→ **TASK INSTRUCTIONS**
Return the records below character for character.
INPUT DATA below:
Calculated properties

| Formula | Symmetry | Theory | Remark | ω_max(Γ) [cm⁻¹] |
|---|---|---|---|---|
| Lu4Y2O9 | R3 | MACE-MPA-0 (machine-learned potential) | without LO-TO splitting | 566 |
Simulation summary

[DFT (PBE)] Ir2PtNiSi4 (space group Pm): ΔEf = -0.67 eV atom⁻¹
[DFT (PBEsol)] orthorhombic lead scandium tantalate (space group Pmm2, orthorhombic) (remark: doubtful: it includes the strain energy of another functional's geometry): ΔEf = -2.40 eV atom⁻¹
[SevenNet-0 (machine-learned potential)] orthorhombic Ca2HfSnO6 (space group Amm2, orthorhombic): ΔEf = -2.74 eV atom⁻¹
[DFT (PBE)] monoclinic HfNbO4 (space group Pc, monoclinic): ΔEf = -2.98 eV atom⁻¹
End of INPUT DATA.
→ **ANSWER BOX**
Calculated properties

| Formula | Symmetry | Theory | Remark | ω_max(Γ) [cm⁻¹] |
|---|---|---|---|---|
| Lu4Y2O9 | R3 | MACE-MPA-0 (machine-learned potential) | without LO-TO splitting | 566 |
Simulation summary

[DFT (PBE)] Ir2PtNiSi4 (space group Pm): ΔEf = -0.67 eV atom⁻¹
[DFT (PBEsol)] orthorhombic lead scandium tantalate (space group Pmm2, orthorhombic) (remark: doubtful: it includes the strain energy of another functional's geometry): ΔEf = -2.40 eV atom⁻¹
[SevenNet-0 (machine-learned potential)] orthorhombic Ca2HfSnO6 (space group Amm2, orthorhombic): ΔEf = -2.74 eV atom⁻¹
[DFT (PBE)] monoclinic HfNbO4 (space group Pc, monoclinic): ΔEf = -2.98 eV atom⁻¹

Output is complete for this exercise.